> _YOUR OBJECTIVE_:
In the entries that follow, the first line to write out is the one containing "Our approximate r²SCAN", and the last is the one containing "Using approximate r²SCAN, we". Reproduce that stretch exactly, with nothing before or after it.

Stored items
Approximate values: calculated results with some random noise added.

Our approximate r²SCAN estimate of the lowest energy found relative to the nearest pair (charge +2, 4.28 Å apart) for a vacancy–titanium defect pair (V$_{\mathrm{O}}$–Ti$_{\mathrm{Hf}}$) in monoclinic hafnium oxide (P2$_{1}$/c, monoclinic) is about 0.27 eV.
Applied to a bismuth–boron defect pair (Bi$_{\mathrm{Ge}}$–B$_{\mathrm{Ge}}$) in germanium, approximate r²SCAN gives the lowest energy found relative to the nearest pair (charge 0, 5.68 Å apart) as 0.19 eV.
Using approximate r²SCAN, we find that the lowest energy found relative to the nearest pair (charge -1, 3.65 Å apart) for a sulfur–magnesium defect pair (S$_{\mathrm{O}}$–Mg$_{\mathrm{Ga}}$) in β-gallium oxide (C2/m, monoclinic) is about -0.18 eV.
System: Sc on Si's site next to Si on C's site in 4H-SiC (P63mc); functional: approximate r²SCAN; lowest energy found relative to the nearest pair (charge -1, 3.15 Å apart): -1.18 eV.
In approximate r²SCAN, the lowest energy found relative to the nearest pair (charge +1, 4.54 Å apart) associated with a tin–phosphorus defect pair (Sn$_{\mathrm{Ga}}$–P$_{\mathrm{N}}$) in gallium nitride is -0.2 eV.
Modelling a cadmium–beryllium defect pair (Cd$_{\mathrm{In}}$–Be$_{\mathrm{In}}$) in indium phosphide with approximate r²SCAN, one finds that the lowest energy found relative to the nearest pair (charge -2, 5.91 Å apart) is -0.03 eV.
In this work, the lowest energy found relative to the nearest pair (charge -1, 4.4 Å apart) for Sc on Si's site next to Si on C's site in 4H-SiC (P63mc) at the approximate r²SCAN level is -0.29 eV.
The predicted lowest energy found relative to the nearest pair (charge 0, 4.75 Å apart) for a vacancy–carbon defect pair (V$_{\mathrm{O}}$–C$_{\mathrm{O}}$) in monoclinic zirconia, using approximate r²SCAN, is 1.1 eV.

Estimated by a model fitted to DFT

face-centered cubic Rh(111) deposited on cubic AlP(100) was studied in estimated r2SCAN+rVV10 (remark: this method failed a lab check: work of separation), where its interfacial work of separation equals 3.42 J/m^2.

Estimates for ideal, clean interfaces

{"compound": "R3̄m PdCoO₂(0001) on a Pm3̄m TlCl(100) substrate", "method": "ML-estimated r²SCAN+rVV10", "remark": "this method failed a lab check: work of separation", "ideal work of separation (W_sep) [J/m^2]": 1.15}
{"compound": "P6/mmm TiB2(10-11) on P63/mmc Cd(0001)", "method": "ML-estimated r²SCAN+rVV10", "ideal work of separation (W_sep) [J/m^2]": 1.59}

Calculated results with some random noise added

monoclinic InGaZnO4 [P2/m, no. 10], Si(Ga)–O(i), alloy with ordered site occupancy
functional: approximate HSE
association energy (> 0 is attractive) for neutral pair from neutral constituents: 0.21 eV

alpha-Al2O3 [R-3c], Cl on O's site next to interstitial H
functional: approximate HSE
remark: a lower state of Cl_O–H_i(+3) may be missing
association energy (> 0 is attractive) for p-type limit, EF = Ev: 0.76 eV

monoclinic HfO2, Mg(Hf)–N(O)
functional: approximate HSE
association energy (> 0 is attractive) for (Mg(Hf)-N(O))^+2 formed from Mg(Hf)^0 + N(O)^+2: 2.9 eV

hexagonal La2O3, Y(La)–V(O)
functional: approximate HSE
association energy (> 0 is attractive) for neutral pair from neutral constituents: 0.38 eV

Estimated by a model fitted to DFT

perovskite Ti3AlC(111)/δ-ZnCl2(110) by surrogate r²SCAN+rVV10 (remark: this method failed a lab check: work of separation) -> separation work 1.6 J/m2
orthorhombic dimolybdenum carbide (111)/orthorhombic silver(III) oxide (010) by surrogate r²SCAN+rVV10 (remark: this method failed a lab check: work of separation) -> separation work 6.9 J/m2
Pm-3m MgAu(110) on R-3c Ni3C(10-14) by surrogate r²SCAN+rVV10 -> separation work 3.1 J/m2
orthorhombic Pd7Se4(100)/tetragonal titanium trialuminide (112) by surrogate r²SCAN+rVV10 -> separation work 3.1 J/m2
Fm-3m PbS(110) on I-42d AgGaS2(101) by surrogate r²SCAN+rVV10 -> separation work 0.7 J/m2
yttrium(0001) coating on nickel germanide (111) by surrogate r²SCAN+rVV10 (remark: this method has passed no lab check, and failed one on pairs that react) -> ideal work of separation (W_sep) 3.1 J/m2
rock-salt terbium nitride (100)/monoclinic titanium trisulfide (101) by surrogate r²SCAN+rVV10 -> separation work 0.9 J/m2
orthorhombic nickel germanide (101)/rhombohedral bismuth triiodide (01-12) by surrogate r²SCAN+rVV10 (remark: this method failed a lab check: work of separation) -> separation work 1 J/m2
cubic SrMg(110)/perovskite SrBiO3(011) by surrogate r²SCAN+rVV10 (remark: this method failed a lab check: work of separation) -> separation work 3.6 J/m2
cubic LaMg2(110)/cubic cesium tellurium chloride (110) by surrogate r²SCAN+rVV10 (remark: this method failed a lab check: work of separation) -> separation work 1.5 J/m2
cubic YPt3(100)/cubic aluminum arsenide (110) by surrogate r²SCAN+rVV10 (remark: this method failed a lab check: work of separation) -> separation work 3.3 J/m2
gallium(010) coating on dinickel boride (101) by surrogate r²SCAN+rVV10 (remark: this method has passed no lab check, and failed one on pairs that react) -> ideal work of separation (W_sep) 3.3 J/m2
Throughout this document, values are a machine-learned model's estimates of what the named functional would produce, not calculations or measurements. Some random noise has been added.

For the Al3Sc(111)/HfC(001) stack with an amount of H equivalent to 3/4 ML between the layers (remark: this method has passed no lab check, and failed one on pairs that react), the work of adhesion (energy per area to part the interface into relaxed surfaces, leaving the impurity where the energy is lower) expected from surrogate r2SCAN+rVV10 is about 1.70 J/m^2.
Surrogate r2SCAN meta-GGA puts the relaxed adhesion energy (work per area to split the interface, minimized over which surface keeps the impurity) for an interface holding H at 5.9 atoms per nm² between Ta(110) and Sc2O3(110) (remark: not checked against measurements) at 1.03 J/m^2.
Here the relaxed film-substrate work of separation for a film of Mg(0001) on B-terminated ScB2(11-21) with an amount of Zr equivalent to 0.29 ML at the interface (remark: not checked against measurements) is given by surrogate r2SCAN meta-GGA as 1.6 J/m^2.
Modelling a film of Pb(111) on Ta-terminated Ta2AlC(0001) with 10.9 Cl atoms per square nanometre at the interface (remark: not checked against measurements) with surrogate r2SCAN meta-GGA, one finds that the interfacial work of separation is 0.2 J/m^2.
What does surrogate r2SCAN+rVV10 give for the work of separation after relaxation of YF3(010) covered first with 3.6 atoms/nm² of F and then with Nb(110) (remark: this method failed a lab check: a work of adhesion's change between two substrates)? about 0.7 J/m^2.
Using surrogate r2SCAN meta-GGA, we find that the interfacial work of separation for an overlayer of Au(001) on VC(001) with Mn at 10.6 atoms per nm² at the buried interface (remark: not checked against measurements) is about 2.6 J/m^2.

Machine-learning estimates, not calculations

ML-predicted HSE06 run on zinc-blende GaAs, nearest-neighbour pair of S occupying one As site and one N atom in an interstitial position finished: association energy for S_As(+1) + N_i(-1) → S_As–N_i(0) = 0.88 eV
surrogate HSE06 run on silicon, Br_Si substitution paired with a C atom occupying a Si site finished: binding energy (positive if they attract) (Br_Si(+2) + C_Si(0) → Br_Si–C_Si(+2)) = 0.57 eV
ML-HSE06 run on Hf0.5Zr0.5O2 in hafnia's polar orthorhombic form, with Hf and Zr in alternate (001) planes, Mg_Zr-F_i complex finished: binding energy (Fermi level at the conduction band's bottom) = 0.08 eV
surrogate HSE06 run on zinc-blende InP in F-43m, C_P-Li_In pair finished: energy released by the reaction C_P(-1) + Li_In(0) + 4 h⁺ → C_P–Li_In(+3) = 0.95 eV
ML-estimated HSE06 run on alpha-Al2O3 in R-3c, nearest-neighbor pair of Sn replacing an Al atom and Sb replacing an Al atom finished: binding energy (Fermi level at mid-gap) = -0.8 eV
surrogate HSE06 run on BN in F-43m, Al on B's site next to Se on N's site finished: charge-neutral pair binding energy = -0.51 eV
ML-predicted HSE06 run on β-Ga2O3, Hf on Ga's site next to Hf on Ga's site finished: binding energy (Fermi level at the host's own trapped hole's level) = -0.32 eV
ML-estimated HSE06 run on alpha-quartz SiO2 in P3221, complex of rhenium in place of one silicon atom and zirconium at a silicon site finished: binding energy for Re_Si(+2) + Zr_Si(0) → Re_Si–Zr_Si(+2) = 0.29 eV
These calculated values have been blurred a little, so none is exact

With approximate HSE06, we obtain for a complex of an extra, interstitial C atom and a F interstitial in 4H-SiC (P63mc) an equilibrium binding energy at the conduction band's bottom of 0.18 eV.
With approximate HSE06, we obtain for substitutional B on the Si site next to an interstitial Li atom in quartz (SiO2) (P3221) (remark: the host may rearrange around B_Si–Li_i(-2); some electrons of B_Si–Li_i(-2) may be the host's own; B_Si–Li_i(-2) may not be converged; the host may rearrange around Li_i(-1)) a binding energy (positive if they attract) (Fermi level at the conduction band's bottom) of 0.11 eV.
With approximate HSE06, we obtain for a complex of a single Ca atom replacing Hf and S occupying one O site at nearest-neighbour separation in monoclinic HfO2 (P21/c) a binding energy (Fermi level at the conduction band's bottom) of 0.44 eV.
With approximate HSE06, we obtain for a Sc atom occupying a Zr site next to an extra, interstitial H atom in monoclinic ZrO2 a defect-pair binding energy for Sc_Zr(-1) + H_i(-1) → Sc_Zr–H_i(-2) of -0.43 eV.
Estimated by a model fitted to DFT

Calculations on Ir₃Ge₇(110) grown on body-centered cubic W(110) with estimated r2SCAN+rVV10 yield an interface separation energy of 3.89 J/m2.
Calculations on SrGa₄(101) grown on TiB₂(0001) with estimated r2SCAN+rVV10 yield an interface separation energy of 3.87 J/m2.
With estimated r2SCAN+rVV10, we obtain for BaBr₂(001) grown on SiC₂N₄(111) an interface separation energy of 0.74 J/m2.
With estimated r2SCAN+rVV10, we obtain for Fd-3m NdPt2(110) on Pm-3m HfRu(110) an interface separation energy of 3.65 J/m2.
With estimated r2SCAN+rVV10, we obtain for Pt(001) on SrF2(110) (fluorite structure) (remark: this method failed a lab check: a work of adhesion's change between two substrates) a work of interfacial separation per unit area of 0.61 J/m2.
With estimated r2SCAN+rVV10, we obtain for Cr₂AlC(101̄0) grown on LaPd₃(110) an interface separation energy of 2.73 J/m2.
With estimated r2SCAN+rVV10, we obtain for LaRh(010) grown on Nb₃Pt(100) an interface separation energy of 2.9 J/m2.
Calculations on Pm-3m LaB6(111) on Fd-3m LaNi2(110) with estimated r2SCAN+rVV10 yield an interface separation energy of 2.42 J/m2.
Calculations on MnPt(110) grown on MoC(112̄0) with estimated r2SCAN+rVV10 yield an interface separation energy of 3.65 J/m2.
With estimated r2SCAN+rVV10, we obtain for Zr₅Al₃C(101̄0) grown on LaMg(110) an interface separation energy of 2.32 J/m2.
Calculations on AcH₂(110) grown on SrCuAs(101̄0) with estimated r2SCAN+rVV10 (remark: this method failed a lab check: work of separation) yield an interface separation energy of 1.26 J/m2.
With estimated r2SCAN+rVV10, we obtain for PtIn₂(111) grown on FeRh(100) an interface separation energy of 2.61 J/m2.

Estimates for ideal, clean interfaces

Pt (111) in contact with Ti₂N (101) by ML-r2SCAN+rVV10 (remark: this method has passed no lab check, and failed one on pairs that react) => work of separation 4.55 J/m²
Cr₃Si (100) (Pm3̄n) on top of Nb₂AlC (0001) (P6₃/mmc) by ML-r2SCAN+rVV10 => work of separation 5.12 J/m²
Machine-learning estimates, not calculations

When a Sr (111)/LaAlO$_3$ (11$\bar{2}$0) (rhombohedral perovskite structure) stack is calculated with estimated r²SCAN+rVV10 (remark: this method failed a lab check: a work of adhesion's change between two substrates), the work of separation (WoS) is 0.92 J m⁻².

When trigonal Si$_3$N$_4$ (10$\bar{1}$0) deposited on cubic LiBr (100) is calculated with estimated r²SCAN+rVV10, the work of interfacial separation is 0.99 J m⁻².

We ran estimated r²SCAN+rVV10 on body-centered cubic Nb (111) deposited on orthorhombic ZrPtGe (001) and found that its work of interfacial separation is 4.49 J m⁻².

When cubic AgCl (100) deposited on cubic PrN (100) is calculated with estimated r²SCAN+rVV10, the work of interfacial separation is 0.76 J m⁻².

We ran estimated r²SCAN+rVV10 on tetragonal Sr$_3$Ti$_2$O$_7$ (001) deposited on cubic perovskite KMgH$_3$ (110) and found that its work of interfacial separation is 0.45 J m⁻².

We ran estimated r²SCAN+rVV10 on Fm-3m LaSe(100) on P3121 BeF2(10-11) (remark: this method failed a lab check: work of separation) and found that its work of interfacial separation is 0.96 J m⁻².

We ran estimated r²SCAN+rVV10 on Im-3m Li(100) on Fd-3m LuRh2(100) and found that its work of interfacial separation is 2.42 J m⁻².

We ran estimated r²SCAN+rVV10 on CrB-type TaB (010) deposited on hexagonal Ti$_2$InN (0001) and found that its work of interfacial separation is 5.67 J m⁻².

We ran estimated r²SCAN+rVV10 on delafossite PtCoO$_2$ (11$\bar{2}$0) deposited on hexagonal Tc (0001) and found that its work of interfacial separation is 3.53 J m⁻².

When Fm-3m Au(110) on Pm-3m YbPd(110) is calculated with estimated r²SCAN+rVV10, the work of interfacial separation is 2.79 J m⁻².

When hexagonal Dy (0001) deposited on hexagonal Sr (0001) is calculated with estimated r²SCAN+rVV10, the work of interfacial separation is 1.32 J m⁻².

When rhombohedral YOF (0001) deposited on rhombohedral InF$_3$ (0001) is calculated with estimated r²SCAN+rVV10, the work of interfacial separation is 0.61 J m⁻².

> _ANSWER SPACE_:
Our approximate r²SCAN estimate of the lowest energy found relative to the nearest pair (charge +2, 4.28 Å apart) for a vacancy–titanium defect pair (V$_{\mathrm{O}}$–Ti$_{\mathrm{Hf}}$) in monoclinic hafnium oxide (P2$_{1}$/c, monoclinic) is about 0.27 eV.
Applied to a bismuth–boron defect pair (Bi$_{\mathrm{Ge}}$–B$_{\mathrm{Ge}}$) in germanium, approximate r²SCAN gives the lowest energy found relative to the nearest pair (charge 0, 5.68 Å apart) as 0.19 eV.
Using approximate r²SCAN, we find that the lowest energy found relative to the nearest pair (charge -1, 3.65 Å apart) for a sulfur–magnesium defect pair (S$_{\mathrm{O}}$–Mg$_{\mathrm{Ga}}$) in β-gallium oxide (C2/m, monoclinic) is about -0.18 eV.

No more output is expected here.